[Assignment]
In the material below, the lines from the one containing "1.3 W/(m K) | - |" through the one containing "GdRh2B2C | I4/mmm" are to be given again exactly, ends included, and no others.

BEGIN

| Formula | Symmetry | Theory | Remark | Result | measured |
|---|---|---|---|---|---|
| Zn6ScY | P4/mmm | r2SCAN meta-GGA | metallic, and in good metals electrons carry most of the heat | Wiedemann–Franz electronic thermal conductivity at 300 K 43 W/(m K); K/μ 2.21; longitudinal sound velocity 4.52 km s⁻¹; transverse sound velocity 2.40 km s⁻¹; mean acoustic wave velocity 2.68 km s⁻¹; Θ_D 313 K; minimum phonon thermal conductivity 0.79 W/(m K) | - |
| Sc4SbS2 | Cmcm | r2SCAN meta-GGA | metallic, and in good metals electrons carry most of the heat | κ_e at 300 K (Wiedemann–Franz, PBEsol+SOC) 10 W/(m K); K/μ 1.92; longitudinal sound velocity 6.04 km s⁻¹; transverse sound velocity 3.35 km s⁻¹; mean acoustic wave velocity 3.73 km s⁻¹; Θ_D 406 K; minimum phonon thermal conductivity 0.95 W/(m K) | - |
| In3AuCa3Ge2 | P-62m | r2SCAN meta-GGA | metallic, and in good metals electrons carry most of the heat | Wiedemann–Franz electronic thermal conductivity at 300 K 31 W/(m K); K/μ 1.43; longitudinal sound velocity 4.24 km s⁻¹; transverse sound velocity 2.55 km s⁻¹; mean acoustic wave velocity 2.82 km s⁻¹; Θ_D 293 K; minimum phonon thermal conductivity 0.63 W/(m K) | - |
| CuZr4Hf | P4/mmm | r2SCAN meta-GGA | metallic, and in good metals electrons carry most of the heat | Wiedemann–Franz electronic thermal conductivity at 300 K 10 W/(m K); K/μ 2.45; longitudinal sound velocity 4.44 km s⁻¹; transverse sound velocity 2.28 km s⁻¹; mean acoustic wave velocity 2.56 km s⁻¹; Θ_D 275 K; minimum phonon thermal conductivity 0.66 W/(m K) | - |
| Zn3Ni2Y | P6/mmm | r2SCAN meta-GGA | metallic, and in good metals electrons carry most of the heat | Wiedemann–Franz electronic thermal conductivity at 300 K 57 W/(m K); K/μ 2.18; longitudinal sound velocity 5.10 km s⁻¹; transverse sound velocity 2.72 km s⁻¹; mean acoustic wave velocity 3.04 km s⁻¹; Θ_D 366 K; minimum phonon thermal conductivity 0.96 W/(m K) | - |
| Ba2NiOsO6 | Fm-3m | r2SCAN+U | metallic, and in good metals electrons carry most of the heat | electronic thermal conductivity at 300 K from the Wiedemann–Franz law (PBEsol) 10 W/(m K); K/μ 2.17; longitudinal sound velocity 5.46 km s⁻¹; transverse sound velocity 2.92 km s⁻¹; mean acoustic wave velocity 3.26 km s⁻¹; Θ_D 413 K; minimum phonon thermal conductivity 1.1 W/(m K) | - |
| Mg2TaPt3 | P4/mmm | r2SCAN meta-GGA | metallic, and in good metals electrons carry most of the heat | Wiedemann–Franz electronic thermal conductivity at 300 K 72 W/(m K); K/μ 2.05; longitudinal sound velocity 4.31 km s⁻¹; transverse sound velocity 2.34 km s⁻¹; mean acoustic wave velocity 2.61 km s⁻¹; Θ_D 310 K; minimum phonon thermal conductivity 0.80 W/(m K) | - |
| NiCaCN | P4/nmm | r2SCAN meta-GGA | metallic, and in good metals electrons carry most of the heat | Wiedemann–Franz electronic thermal conductivity at 300 K 16 W/(m K); K/μ 2.00; longitudinal sound velocity 7.41 km s⁻¹; transverse sound velocity 4.06 km s⁻¹; mean acoustic wave velocity 4.53 km s⁻¹; Θ_D 606 K; minimum phonon thermal conductivity 1.7 W/(m K) | - |
| Sr4Bi3 | I-43d | r2SCAN+rVV10 | metallic, and in good metals electrons carry most of the heat | κ_e at 300 K (Wiedemann–Franz, r2SCAN) 4.2 W/(m K); K/μ 2.01; longitudinal sound velocity 2.96 km s⁻¹; transverse sound velocity 1.62 km s⁻¹; mean acoustic wave velocity 1.80 km s⁻¹; Θ_D 161 K; minimum phonon thermal conductivity 0.31 W/(m K) | - |
| CaPtIn5 | P4/mmm | r2SCAN meta-GGA | metallic, and in good metals electrons carry most of the heat | Wiedemann–Franz electronic thermal conductivity at 300 K 51 W/(m K); K/μ 2.30; longitudinal sound velocity 3.48 km s⁻¹; transverse sound velocity 1.83 km s⁻¹; mean acoustic wave velocity 2.04 km s⁻¹; Θ_D 212 K; minimum phonon thermal conductivity 0.48 W/(m K) | - |
| InNi2Y2 | Cmmm | r2SCAN meta-GGA | metallic, and in good metals electrons carry most of the heat | Wiedemann–Franz electronic thermal conductivity at 300 K 41 W/(m K); K/μ 2.13; longitudinal sound velocity 4.51 km s⁻¹; transverse sound velocity 2.42 km s⁻¹; mean acoustic wave velocity 2.71 km s⁻¹; Θ_D 295 K; minimum phonon thermal conductivity 0.70 W/(m K) | - |
| trititanium aluminide | Pmmn | r2SCAN meta-GGA | metallic, and in good metals electrons carry most of the heat | Wiedemann–Franz electronic thermal conductivity at 300 K 9.6 W/(m K); K/μ 1.58; longitudinal sound velocity 6.87 km s⁻¹; transverse sound velocity 4.02 km s⁻¹; mean acoustic wave velocity 4.46 km s⁻¹; Θ_D 520 K; minimum phonon thermal conductivity 1.3 W/(m K) | Ti0.75Al0.25 (alloy, α2): Debye temperature 495 K (calorimetric, low-temperature calorimetry) |
| Al3CoTa2 | R-3m | r2SCAN meta-GGA | metallic, and in good metals electrons carry most of the heat | Wiedemann–Franz electronic thermal conductivity at 300 K 18 W/(m K); K/μ 1.37; longitudinal sound velocity 6.11 km s⁻¹; transverse sound velocity 3.72 km s⁻¹; mean acoustic wave velocity 4.11 km s⁻¹; Θ_D 500 K; minimum phonon thermal conductivity 1.3 W/(m K) | - |
| GdRh2B2C | I4/mmm | r2SCAN meta-GGA | metallic, and in good metals electrons carry most of the heat | electronic thermal conductivity at 300 K from the Wiedemann–Franz law (PBEsol) 41 W/(m K); K/μ 3.59; longitudinal sound velocity 5.71 km s⁻¹; transverse sound velocity 2.57 km s⁻¹; mean acoustic wave velocity 2.90 km s⁻¹; Θ_D 374 K; minimum phonon thermal conductivity 1.1 W/(m K) | - |
| LaRhBN | P4/nmm | r2SCAN meta-GGA | metallic, and in good metals electrons carry most of the heat | Wiedemann–Franz electronic thermal conductivity at 300 K 41 W/(m K); K/μ 2.38; longitudinal sound velocity 5.87 km s⁻¹; transverse sound velocity 3.05 km s⁻¹; mean acoustic wave velocity 3.41 km s⁻¹; Θ_D 420 K; minimum phonon thermal conductivity 1.1 W/(m K) | - |
| Mo2Ho2C3 | C2/m | r2SCAN meta-GGA | metallic, and in good metals electrons carry most of the heat | Wiedemann–Franz electronic thermal conductivity at 300 K 11 W/(m K); K/μ 1.98; longitudinal sound velocity 5.62 km s⁻¹; transverse sound velocity 3.09 km s⁻¹; mean acoustic wave velocity 3.44 km s⁻¹; Θ_D 419 K; minimum phonon thermal conductivity 1.1 W/(m K) | - |
| MoNbZr | Imma | r2SCAN meta-GGA | metallic, and in good metals electrons carry most of the heat | Wiedemann–Franz electronic thermal conductivity at 300 K 30 W/(m K); K/μ 3.25; longitudinal sound velocity 5.43 km s⁻¹; transverse sound velocity 2.53 km s⁻¹; mean acoustic wave velocity 2.85 km s⁻¹; Θ_D 317 K; minimum phonon thermal conductivity 0.82 W/(m K) | - |
| SnAgLu | P63mc | r2SCAN meta-GGA | metallic, and in good metals electrons carry most of the heat | Wiedemann–Franz electronic thermal conductivity at 300 K 28 W/(m K); K/μ 1.84; longitudinal sound velocity 3.79 km s⁻¹; transverse sound velocity 2.13 km s⁻¹; mean acoustic wave velocity 2.37 km s⁻¹; Θ_D 249 K; minimum phonon thermal conductivity 0.56 W/(m K) | - |
| In4As3S | I-42m | r2SCAN+rVV10 | metallic, and in good metals electrons carry most of the heat | κ_e at 300 K (Wiedemann–Franz, r2SCAN) 16 W/(m K); K/μ 4.37; longitudinal sound velocity 3.65 km s⁻¹; transverse sound velocity 1.53 km s⁻¹; mean acoustic wave velocity 1.73 km s⁻¹; Θ_D 168 K; minimum phonon thermal conductivity 0.40 W/(m K) | - |
| Zr3YN4 | Cmmm | r2SCAN meta-GGA | metallic, and in good metals electrons carry most of the heat | Wiedemann–Franz electronic thermal conductivity at 300 K 41 W/(m K); K/μ 1.50; longitudinal sound velocity 8.09 km s⁻¹; transverse sound velocity 4.81 km s⁻¹; mean acoustic wave velocity 5.32 km s⁻¹; Θ_D 681 K; minimum phonon thermal conductivity 1.8 W/(m K) | - |
| Hf4BN3 | Pm-3m | r2SCAN meta-GGA | metallic, and in good metals electrons carry most of the heat | Wiedemann–Franz electronic thermal conductivity at 300 K 35 W/(m K); K/μ 1.41; longitudinal sound velocity 6.10 km s⁻¹; transverse sound velocity 3.68 km s⁻¹; mean acoustic wave velocity 4.07 km s⁻¹; Θ_D 528 K; minimum phonon thermal conductivity 1.4 W/(m K) | - |
| TiTe4 | P4/mcc | r2SCAN+rVV10 | metallic, and in good metals electrons carry most of the heat | κ_e at 300 K (Wiedemann–Franz, r2SCAN) 7.6 W/(m K); K/μ 1.45; longitudinal sound velocity 3.21 km s⁻¹; transverse sound velocity 1.93 km s⁻¹; mean acoustic wave velocity 2.13 km s⁻¹; Θ_D 206 K; minimum phonon thermal conductivity 0.41 W/(m K) | - |
| CuV3 | Cmmm | r2SCAN meta-GGA | metallic, and in good metals electrons carry most of the heat | Wiedemann–Franz electronic thermal conductivity at 300 K 28 W/(m K); K/μ 3.11; longitudinal sound velocity 6.13 km s⁻¹; transverse sound velocity 2.91 km s⁻¹; mean acoustic wave velocity 3.27 km s⁻¹; Θ_D 417 K; minimum phonon thermal conductivity 1.2 W/(m K) | - |
| Ru2CaP2 | I4/mmm | r2SCAN meta-GGA | metallic, and in good metals electrons carry most of the heat | Wiedemann–Franz electronic thermal conductivity at 300 K 38 W/(m K); K/μ 1.27; longitudinal sound velocity 5.84 km s⁻¹; transverse sound velocity 3.62 km s⁻¹; mean acoustic wave velocity 3.99 km s⁻¹; Θ_D 470 K; minimum phonon thermal conductivity 1.1 W/(m K) | - |
| Ti3VC4 | Cmmm | r2SCAN meta-GGA | metallic, and in good metals electrons carry most of the heat | Wiedemann–Franz electronic thermal conductivity at 300 K 30 W/(m K); K/μ 1.34; longitudinal sound velocity 10.4 km s⁻¹; transverse sound velocity 6.34 km s⁻¹; mean acoustic wave velocity 7.01 km s⁻¹; Θ_D 975 K; minimum phonon thermal conductivity 2.8 W/(m K) | - |
| MgHf2Sn | P4/mmm | r2SCAN meta-GGA | metallic, and in good metals electrons carry most of the heat | Wiedemann–Franz electronic thermal conductivity at 300 K 33 W/(m K); K/μ 1.75; longitudinal sound velocity 4.18 km s⁻¹; transverse sound velocity 2.38 km s⁻¹; mean acoustic wave velocity 2.65 km s⁻¹; Θ_D 285 K; minimum phonon thermal conductivity 0.65 W/(m K) | - |
| Y2GeSi2 | Immm | r2SCAN meta-GGA | metallic, and in good metals electrons carry most of the heat | Wiedemann–Franz electronic thermal conductivity at 300 K 27 W/(m K); K/μ 1.48; longitudinal sound velocity 5.65 km s⁻¹; transverse sound velocity 3.37 km s⁻¹; mean acoustic wave velocity 3.73 km s⁻¹; Θ_D 404 K; minimum phonon thermal conductivity 0.91 W/(m K) | - |
| platinum digermanide | Pnnm | r2SCAN meta-GGA | metallic, and in good metals electrons carry most of the heat | Wiedemann–Franz electronic thermal conductivity at 300 K 27 W/(m K); K/μ 2.07; longitudinal sound velocity 4.44 km s⁻¹; transverse sound velocity 2.41 km s⁻¹; mean acoustic wave velocity 2.69 km s⁻¹; Θ_D 307 K; minimum phonon thermal conductivity 0.76 W/(m K) | - |
| C54 titanium digermanide | - | r2SCAN meta-GGA | metallic, and in good metals electrons carry most of the heat | Wiedemann–Franz electronic thermal conductivity at 300 K 52 W/(m K); K/μ 1.33; longitudinal sound velocity 6.01 km s⁻¹; transverse sound velocity 3.68 km s⁻¹; mean acoustic wave velocity 4.07 km s⁻¹; Θ_D 482 K; minimum phonon thermal conductivity 1.2 W/(m K) | - |
| ZnPtRhHf | I-4m2 | r2SCAN meta-GGA | metallic, and in good metals electrons carry most of the heat | Wiedemann–Franz electronic thermal conductivity at 300 K 83 W/(m K); K/μ 2.56; longitudinal sound velocity 4.60 km s⁻¹; transverse sound velocity 2.33 km s⁻¹; mean acoustic wave velocity 2.61 km s⁻¹; Θ_D 312 K; minimum phonon thermal conductivity 0.83 W/(m K) | - |
| Co2ZrSiB | I4mm | r2SCAN meta-GGA | metallic, and in good metals electrons carry most of the heat | Wiedemann–Franz electronic thermal conductivity at 300 K 40 W/(m K); K/μ 1.55; longitudinal sound velocity 7.63 km s⁻¹; transverse sound velocity 4.49 km s⁻¹; mean acoustic wave velocity 4.98 km s⁻¹; Θ_D 653 K; minimum phonon thermal conductivity 1.8 W/(m K) | - |
| GaMgYGe2 | P3m1 | r2SCAN meta-GGA | metallic, and in good metals electrons carry most of the heat | electronic thermal conductivity at 300 K from the Wiedemann–Franz law (PBEsol) 17 W/(m K); K/μ 1.50; longitudinal sound velocity 5.09 km s⁻¹; transverse sound velocity 3.03 km s⁻¹; mean acoustic wave velocity 3.35 km s⁻¹; Θ_D 357 K; minimum phonon thermal conductivity 0.80 W/(m K) | - |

END

[Task response]
| Al3CoTa2 | R-3m | r2SCAN meta-GGA | metallic, and in good metals electrons carry most of the heat | Wiedemann–Franz electronic thermal conductivity at 300 K 18 W/(m K); K/μ 1.37; longitudinal sound velocity 6.11 km s⁻¹; transverse sound velocity 3.72 km s⁻¹; mean acoustic wave velocity 4.11 km s⁻¹; Θ_D 500 K; minimum phonon thermal conductivity 1.3 W/(m K) | - |
| GdRh2B2C | I4/mmm | r2SCAN meta-GGA | metallic, and in good metals electrons carry most of the heat | electronic thermal conductivity at 300 K from the Wiedemann–Franz law (PBEsol) 41 W/(m K); K/μ 3.59; longitudinal sound velocity 5.71 km s⁻¹; transverse sound velocity 2.57 km s⁻¹; mean acoustic wave velocity 2.90 km s⁻¹; Θ_D 374 K; minimum phonon thermal conductivity 1.1 W/(m K) | - |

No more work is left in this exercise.